* _WHAT THE EXERCISE ASKS_
Each line starting at the one that contains "When the ZnSiO3(100)/rhombohedral" and ending at the one that contains "When monoclinic Mn2PdF10" must be returned exactly, and the rest of the listing is left out.

* _DATA TO USE_

● ● ● ● ● ● ●

Approximate values from a learned model.

We ran ML-r²SCAN on Cd4Ga4B2Se9S2 in P-1 and found that its static dielectric constant is 9.6.
When rhombohedral PtCa3NaO6 in R-3c is calculated with ML-r²SCAN, the estimated VBM–CBM gap is 0.00 eV.
When orthorhombic Mg4Nb4Si6Ru3 in Amm2 is calculated with ML-r²SCAN, the compression modulus is 153 GPa.
When a neutral Zn vacancy in Sr2Zn3O5 in Immm (Zn-rich) is calculated with ML-r2SCAN+U, the defect formation enthalpy ΔH_f is 3.87 eV.
We ran ML-r2SCAN+rVV10 on amorphous (SiO2)0.837(La2O3)0.122(Al2O3)0.041 (remark: a learned potential made the glass) and found that its formation energy per atom is -3.16 eV atom⁻¹.
When the ZnSiO3(100)/rhombohedral Al2O3(0001) heterojunction is calculated with ML-r2SCAN+rVV10 with HSE06 band edges, the E_v(ZnSiO3) - E_v(Al2O3) is -0.38 eV.
When monoclinic Mn2PdF10 in C2 is calculated with ML-HSE06, the optical dielectric constant is 3.32.
When the junction between SrZrO3 and BiYO3, pseudomorphic on SrTiO3(001) is calculated with an ML model of a dielectric-dependent hybrid + SOC (remark: this method failed a lab check), the E_c(BiYO3) - E_c(SrZrO3) is -0.76 eV.
When amorphous Ta52La35Ni13 oxide is calculated with ML-r2SCAN+rVV10 (remark: a learned potential made the glass), the modulus of elasticity in tension is 88 GPa.
When a neutral O-site vacancy in orthorhombic ZrSm2SnO7 in Imma (O-rich chemical potentials) is calculated with ML-r²SCAN, the defect formation enthalpy ΔH_f is 4.58 eV.
We ran ML-r2SCAN+rVV10 with HSE06 band edges on the RbLuSe2(11-20)/SnO2(101) heterojunction, fit 2 and found that its E_v(RbLuSe2) - E_v(SnO2) is 2.42 eV.
When orthorhombic Dy4CaSrSe8 in Pmc2_1 is calculated with ML-PBE0, the static dielectric constant is 16.6.
When Ba2CaAl3Zn5 in P3m1 is calculated with ML-r²SCAN, the plasma energy ħω_p is 3.54 eV.
When monoclinic VLiSe2 in C2/m is calculated with ML-r²SCAN, the estimated VBM–CBM gap is 0.09 eV.
We ran ML-r²SCAN on the (210) surface of Li2AuP in F-43m and found that its specific surface energy is 0.52 J/m^2.
We ran ML-r2SCAN+rVV10 with HSE06 band edges on LaOBr(001) covered by CuAu(101) and found that its E_c − E_F at the interface is 1.77 eV.
When BaSnO2 in C2/c is calculated with ML-r2SCAN+rVV10 (remark: without LO-TO splitting), the highest optical phonon frequency at Γ is 582 cm^-1.
We ran ML-r²SCAN on a dilute Co solute in Ti in P6/mmm and found that its heat of solution ΔH_sol from the pure element is 0.57 eV.
When Se on Ge's site in GeSe2 in P21/c is calculated with ML-DD-RSH-CAM (remark: further charges may be stable), the acceptor ionization energy (0/−) is 2.24 eV.
We ran ML-r2SCAN and r2SCAN+rVV10 on tetragonal cadmium indium selenide (CdIn2Se4) in I-42d and found that its static dielectric constant is 10.4.
When tetragonal V2MgRb2O7 in P-42_1m is calculated with ML-r2SCAN+U, the effective hole mass is 8.8 m₀.
When Pd(111) on Y2SiO5(−111) (X2 oxyorthosilicate structure) is calculated with ML-r2SCAN+rVV10 with HSE06 band edges, the E_c − E_F at the interface is 3.69 eV.
We ran ML-r²SCAN on tetragonal Al3AgAs2Se2(2 1 3) in I4/mmm and found that its IP is 5.44 eV.
When orthorhombic ZnAu3Y2 in Fmmm is calculated with ML-r²SCAN, the plasma energy ħω_p is 4.85 eV.
When BaMg2P2(10-11) with a TiGe2(010) overlayer is calculated with ML-r2SCAN+rVV10 (remark: this method failed a lab check), the W_sep is 0.78 J/m^2.
When tetragonal CuHf3N3(1 1 1) in P4/mmm is calculated with ML-r²SCAN, the workfunction is 2.96 eV.
We ran ML-r2SCAN+U on triclinic CuCoZnLaF10 in P-1 (remark: without LO-TO splitting) and found that its highest optical phonon frequency at Γ is 568 cm^-1.
When trigonal CaNa2CsOF3(10-12) in P-3m1 is calculated with ML-r2SCAN+rVV10, the specific surface energy is 0.49 J/m^2.
We ran ML-r2SCAN+rVV10 on amorphous In18Sb38Se44 (at.%) (remark: a learned potential made the glass) and found that its formation energy per atom is -0.23 eV atom⁻¹.
When orthorhombic Tb2SrS4(1 0 1) in Pnma is calculated with ML-r²SCAN (remark: 4f levels left out), the IP is 5.70 eV.
When tetragonal DyGdH2O2 in P4/nmm is calculated with ML-r²SCAN, the G is 76 GPa.
We ran ML-r2SCAN+rVV10 on HgIn(01-12) with a hexagonal Si3N4(10-10) overlayer (remark: this method failed a lab check) and found that its W_sep is 1.78 J/m^2.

● ● ● ● ● ● ●

* _EXERCISE SOLUTION_
When the ZnSiO3(100)/rhombohedral Al2O3(0001) heterojunction is calculated with ML-r2SCAN+rVV10 with HSE06 band edges, the E_v(ZnSiO3) - E_v(Al2O3) is -0.38 eV.
When monoclinic Mn2PdF10 in C2 is calculated with ML-HSE06, the optical dielectric constant is 3.32.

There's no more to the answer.